> Activity
Check every line below for the string "doubtful". Copy the ones that have it.

> Entries supplied
════════════════

HSE06 predicts that the (001) facet of thallium mercury chloride (TlHgCl₃) [Pnma] (13.9 Å thick) has an E_vac − E_CBM of 3.1 eV.
r2SCAN gives the (100) surface of Ba2Sr2P2O [I4/mmm] (9.6 Å film) an E_vac − E_CBM of 1.3 eV.
PBEsol predicts that the (110) facet of yttrium scandium nitride (YScN₂) [I4₁/amd] (16.6 Å thick) has an E_vac − E_CBM of 2.7 eV.
optB86b-vdW predicts that an isolated sheet of indium(II) sulfide has an E_vac − E_CBM of 4.8 eV.
r2SCAN gives the (100) facet of K₃H₂F [Immm] (3.9 Å thick) an E_vac − E_CBM of 0.3 eV.
r2SCAN predicts that the (100) facet of barium aluminum sulfide [I422] (7.7 Å thick) has an E_vac − E_CBM of 2.6 eV.
r2SCAN gives the (100) facet of RaAg₂SiSe₄ [I222] (10.3 Å thick) (remark: doubtful: the cells may differ in a second way, such as a distortion that only some of them made, so their differences needn't come from the stated change) an E_vac − E_CBM of 3.8 eV.
HISS predicts that the (100) facet of strontium dioxide [Immm] (6.3 Å thick) has an E_vac − E_CBM of 0.8 eV.
HSE03 predicts that the (001) facet of inverse trirutile Cr₂TeO₆ (13.7 Å thick) has an E_vac − E_CBM of 5.8 eV.
r2SCAN predicts that the (010) facet of cesium barium cadmium oxide (Cs₂BaCd₂O₄) [C2/m] (4.0 Å thick) has an E_vac − E_CBM of 1.1 eV.
PBEsol predicts that the (100) surface of MgC2 [P42/mnm] (15.7 Å film) has an E_vac − E_CBM of 4.4 eV.
r2SCAN predicts that the (11-20) facet of barium hydride nitride [P-3m1] (3.9 Å thick) has an E_vac − E_CBM of 0.9 eV.
HISS predicts that a (100) film of InAlO3 (about 10 Å thick (on the ordered crystal's own axes), with S for the outermost O) has an E_vac − E_CBM of 4.3 eV.
LDA gives the (100) facet of theta-aluminium oxide (22.9 Å thick) an E_vac − E_CBM of 2.7 eV. Experiment gives Al2O3 (amorphous) an electron affinity of 3 eV.
sX-LDA gives a sheet of Bi2S2Te [R3m] (1 layer) (remark: doubtful) an E_vac − E_CBM of 5.4 eV.
r2SCAN+rVV10 gives the (110) facet of intermetallic ZrNiCuAl [F-43m] (4.3 Å thick) an E_vac − E_CBM of 3.9 eV.
PBEsol gives the (11-20) facet of Rb₃HCl₂ [P-3m1] (9.0 Å thick) an E_vac − E_CBM of 1.0 eV.
HSEsol predicts that neutral antisite Cl on the S sublattice in a sheet of AlSCl (36 atoms per supercell) (remark: doubtful) has an E_vac − E_CBM of 4.3 eV.
HISS+SOC predicts that the (010) surface of SrAgBiSe3 [P21/m] (8.4 Å film) has an E_vac − E_CBM of 4.1 eV.
HSE06 predicts that the (010) facet of CuAlSeTe [Cc] (16.3 Å thick) has an E_vac − E_CBM of 3.7 eV.
HSE06 gives the (100) facet of Cs₂MoOCl₅ [I4mm] (7.2 Å thick) an E_vac − E_CBM of 3.9 eV.
WC predicts that the (100) facet of Ba₂HgSbBi [Cmc2₁] (7.4 Å thick) has an E_vac − E_CBM of 3.0 eV.
r2SCAN+D3(BJ) predicts that an isolated sheet of KC₂N₅H₄O₆ [P1] (2 monolayers) (remark: doubtful) has an E_vac − E_CBM of 3.5 eV.
PBEsol gives neutral antisite Se on the S sublattice (site 3 of 9) in a sheet of HfSn₄S₉Se (30 atoms per supercell) an E_vac − E_CBM of 5.6 eV.
r2SCAN predicts that the (100) surface of SnGe [P21] (12.6 Å film, hydrogen-capped) has an E_vac − E_CBM of 4.1 eV.
mBEEF predicts that the (11-20) facet of zinc carbodiimide [R-3m] (9.7 Å thick) has an E_vac − E_CBM of 3.4 eV.
HSE12 gives the (001) facet of cesium barium iodide (Cs₂BaI₄) [C2/m] (9.3 Å thick) an E_vac − E_CBM of 1.5 eV.
PBEsol gives the (010) facet of ordered InAs₀.₄Sb₀.₆ [Cm] (9.0 Å thick) an E_vac − E_CBM of 3.9 eV.
HSE12 predicts that the (100) facet of Fr₂PoCl₄Br₂ [I4/mmm] (7.7 Å thick) has an E_vac − E_CBM of 3.2 eV.
AM05 gives a Ti-for-Sc substitution in a sheet of scandium triiodide (1 of 8 replaced) an E_vac − E_CBM of 4.5 eV.
LDA gives the (100) facet of Ag₂SiSe₃ [Cmc2₁] (12.0 Å thick) an E_vac − E_CBM of 4.6 eV.
r2SCAN predicts that a (110) film of BaPdTe (about 11 Å thick (on the ordered crystal's own axes)) has an E_vac − E_CBM of 2.7 eV.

════════════════

> Your solution
r2SCAN gives the (100) facet of RaAg₂SiSe₄ [I222] (10.3 Å thick) (remark: doubtful: the cells may differ in a second way, such as a distortion that only some of them made, so their differences needn't come from the stated change) an E_vac − E_CBM of 3.8 eV.
sX-LDA gives a sheet of Bi2S2Te [R3m] (1 layer) (remark: doubtful) an E_vac − E_CBM of 5.4 eV.
HSEsol predicts that neutral antisite Cl on the S sublattice in a sheet of AlSCl (36 atoms per supercell) (remark: doubtful) has an E_vac − E_CBM of 4.3 eV.
r2SCAN+D3(BJ) predicts that an isolated sheet of KC₂N₅H₄O₆ [P1] (2 monolayers) (remark: doubtful) has an E_vac − E_CBM of 3.5 eV.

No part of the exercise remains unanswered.